→ **What to do**
Which lines of the data contain the string "density"? Copy every one.

===== Input records

Simulation summary

formula; space group; theory; result; experiment
A-site-ordered perovskite Mn4CdCu3O12; -; DFT (r2SCAN); volume per atom 9.3 A^3/atom; -
HfSeS2; P2_1/m, No. 11; HSE06+D3; "calculated minimum direct energy gap 1.17 eV; volumetric mass density 6.42 g/cm³"; -
Be3S2O8Cl2; I-4, No. 82; hybrid DFT (HSE06); volume per atom 13.7 A^3/atom; -
Mg7Ca4N8; P3m1, No. 156; DFT (r2SCAN); "volumetric mass density 3.00 g/cm³; ΔE vs. competing phases 57 meV atom⁻¹; E_coh per atom 3.98 eV per atom"; -
RbInS2; I-4m2; DFT (r2SCAN); net magnetization 0.00 Bohr magnetons per atom; -
YNi2B2; C2/c; DFT-PBE; calculated energy band gap 0.00 eV; -
Rb2MgVF6; Pmma; DFT (r2SCAN); "volumetric mass density 3.73 g/cm³; ΔE vs. competing phases 80 meV atom⁻¹; E_coh per atom 4.55 eV per atom"; -
HgRbCl3; R-3c, No. 167; hybrid DFT (HSE06); calculated minimum direct energy gap 4.38 eV; -
U2NSe2; Pmmn, No. 59; DFT (r2SCAN); "maximum magnetic moment on an individual atom 2.59 μB; saturation magnetization 0.51 T; absolute value of the spin polarization at EF 82 %; energy gain of the FM state over the most stable alternative spin configuration 13 meV per magnetic atom"; -
Mg(SO3F)2·2H2O; P2_1/c, No. 14; r2SCAN+rVV10; "volumetric mass density 2.11 g/cm³; ΔE vs. competing phases 35 meV atom⁻¹; E_coh per atom 4.13 eV per atom"; -
TcAgCl6; C2, No. 5; HSE06+D3; volume per atom 22.3 A^3/atom; -
Rh3ScSi7; R-3c, No. 167; DFT (r2SCAN); "volumetric mass density 5.69 g/cm³; ΔE vs. competing phases 2 meV atom⁻¹; E_coh per atom 5.48 eV per atom; total density of states (TDOS) at EF 0.13 per eV per atom"; density 5.706 g/cm³ (from lattice constants, X-ray diffraction)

==========

→ **Response for this exercise**
HfSeS2; P2_1/m, No. 11; HSE06+D3; "calculated minimum direct energy gap 1.17 eV; volumetric mass density 6.42 g/cm³"; -
Mg7Ca4N8; P3m1, No. 156; DFT (r2SCAN); "volumetric mass density 3.00 g/cm³; ΔE vs. competing phases 57 meV atom⁻¹; E_coh per atom 3.98 eV per atom"; -
Rb2MgVF6; Pmma; DFT (r2SCAN); "volumetric mass density 3.73 g/cm³; ΔE vs. competing phases 80 meV atom⁻¹; E_coh per atom 4.55 eV per atom"; -
Mg(SO3F)2·2H2O; P2_1/c, No. 14; r2SCAN+rVV10; "volumetric mass density 2.11 g/cm³; ΔE vs. competing phases 35 meV atom⁻¹; E_coh per atom 4.13 eV per atom"; -
Rh3ScSi7; R-3c, No. 167; DFT (r2SCAN); "volumetric mass density 5.69 g/cm³; ΔE vs. competing phases 2 meV atom⁻¹; E_coh per atom 5.48 eV per atom; total density of states (TDOS) at EF 0.13 per eV per atom"; density 5.706 g/cm³ (from lattice constants, X-ray diffraction)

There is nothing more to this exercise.